Exercise details →
Find the lines below that contain "results" and tally them. Return only the total.

Stored records
DFT results

## ThCo₂P₂ (P4/nmm, No. 129), (100) surface, slab thickness = 4.0 Å
GGA-PBEsol results
surface energy σ: 1.67 J m⁻²

## Sc₄RhAu₂Ag (R3̄m, No. 166), (112̄0) surface, slab thickness = 11.8 Å
SevenNet-0 (machine-learned potential) results
surface energy σ: 0.82 J m⁻²

## Ti₃Ta₂Ru₄Co (P4mm, No. 99), (110) surface, slab thickness = 4.3 Å
GGA-PBEsol results
surface energy σ: 2.40 J m⁻²

## Mg2C3 (Pnnm), (001) surface, 3.7 Å film
AM05 results
remark: doubtful: it includes the strain energy of another functional's geometry
surface energy σ: 1.06 J m⁻²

Simulation summary

Task: estimate the r2SCAN with HSE06 band edges result for molybdenum in an interstitial position (Mo<sub>i</sub>) in B-tantalum pentoxide (remark: a lower state may be missing; less sure for a partly filled d or f shell; an unsure finite-size correction; the host's gap is unsure).
Answer: transition level ε(6+/5+) measured from the VBM 2.00 eV, transition level ε(6+/5+) measured down from the CBM 2.74 eV, transition level ε(5+/4+) measured from the VBM 2.32 eV, transition level ε(5+/4+) measured down from the CBM 2.42 eV, transition level ε(4+/3+) measured from the VBM 2.64 eV and transition level ε(4+/3+) measured down from the CBM 2.10 eV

Simulation summary

Bi1 Ce8 O24 Th3 (P2/m) was studied in DFT-r2SCAN, where its bulk modulus K equals 187 GPa.
Within r²SCAN+rVV10, Cs1 Ge4 Ir4 Y1 (P4/mmm) is found to have a bulk modulus K of 73 GPa.
Cu2 Li2 Se1 Si1 Te3 (Cm) was studied in DFT-r2SCAN, where its bulk modulus K equals 48 GPa.
Within DFT-r2SCAN, Al1 Na1 Rh2 (Fm-3m) is found to have a bulk modulus K of 139 GPa.
Within r²SCAN+rVV10, CrSi2-type niobium digermanide is found to have a bulk modulus K of 159 GPa.
Bi2 Hg2 Pd1 Pt1 (P-1) was studied in r²SCAN+rVV10, where its bulk modulus K equals 87 GPa.
B3 Hf2 (Cmcm) was studied in DFT-r2SCAN, where its bulk modulus K equals 231 GPa.
Ca1 S2 Sr1 (R-3m) was studied in r²SCAN+rVV10, where its bulk modulus K equals 58 GPa.
Within r²SCAN+rVV10, Ga1 In3 S2 Se4 (I41/amd) is found to have a bulk modulus K of 53 GPa.
Within DFT-r2SCAN, Al1 O3 Ti1 (R-3) is found to have a bulk modulus K of 237 GPa.
Within r²SCAN+U, CuCoAl2O6 (R3) is found to have a bulk modulus K of 232 GPa.
Within DFT-r2SCAN, Ca2 O6 Rh1 Sc1 (P21/c) is found to have a bulk modulus K of 167 GPa.
Gd6CmO12 (R-3) was studied in DFT-r2SCAN, where its bulk modulus K equals 141 GPa.
Al3 Fe4 Ga1 (Cmmm) was studied in DFT-r2SCAN, where its bulk modulus K equals 126 GPa.
strontium metatantalate (P-31m) was studied in DFT-r2SCAN, where its bulk modulus K equals 105 GPa.
Within DFT-r2SCAN, La1 Ni2 Pt3 (P6/mmm) is found to have a bulk modulus K of 171 GPa.
Within DFT-r2SCAN, Mg2 O8 Sn3 (P4332) is found to have a bulk modulus K of 110 GPa.
Within DFT-r2SCAN, Hf1 N3 Th1 Y1 (P3m1) is found to have a bulk modulus K of 201 GPa.
Within r²SCAN+U, Ba4 Cu3 O7 (I-43m) is found to have a bulk modulus K of 102 GPa.
Within DFT-r2SCAN, In3 Ni2 Sr3 (C2/m) is found to have a bulk modulus K of 39 GPa.
Li2 O12 Pb1 W3 (P2/c) was studied in r²SCAN+U, where its bulk modulus K equals 103 GPa.
Hf4Ge5Se5 (I4/mmm) was studied in r²SCAN+rVV10, where its bulk modulus K equals 95 GPa.
Hg1 Mg1 Te2 (F-43m) was studied in r²SCAN+rVV10, where its bulk modulus K equals 41 GPa.
Hf8 N1 (P-3m1) was studied in DFT-r2SCAN, where its bulk modulus K equals 126 GPa.
Within DFT-r2SCAN, CuCdGaS3 (Cm) is found to have a bulk modulus K of 74 GPa.
Ca1 Ir2 Si2 (P4/nmm) was studied in DFT-r2SCAN, where its bulk modulus K equals 165 GPa.
Within DFT-r2SCAN, Rb3Bi2(PO4)3 (Ia-3d) is found to have a bulk modulus K of 84 GPa.
Lu2 O7 Pb2 (Fd-3m) was studied in DFT-r2SCAN, where its bulk modulus K equals 164 GPa.
orthorhombic barium indate was studied in DFT-r2SCAN, where its bulk modulus K equals 103 GPa.
Within DFT-r2SCAN, Au8 Cu2 Pd5 Zr5 (P2/c) is found to have a bulk modulus K of 163 GPa.
Pd2TiIn (Fm-3m) was studied in DFT-r2SCAN, where its bulk modulus K equals 158 GPa.
As2 C5 Hf6 (P-3m1) was studied in r²SCAN+rVV10, where its bulk modulus K equals 204 GPa.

Task response →
5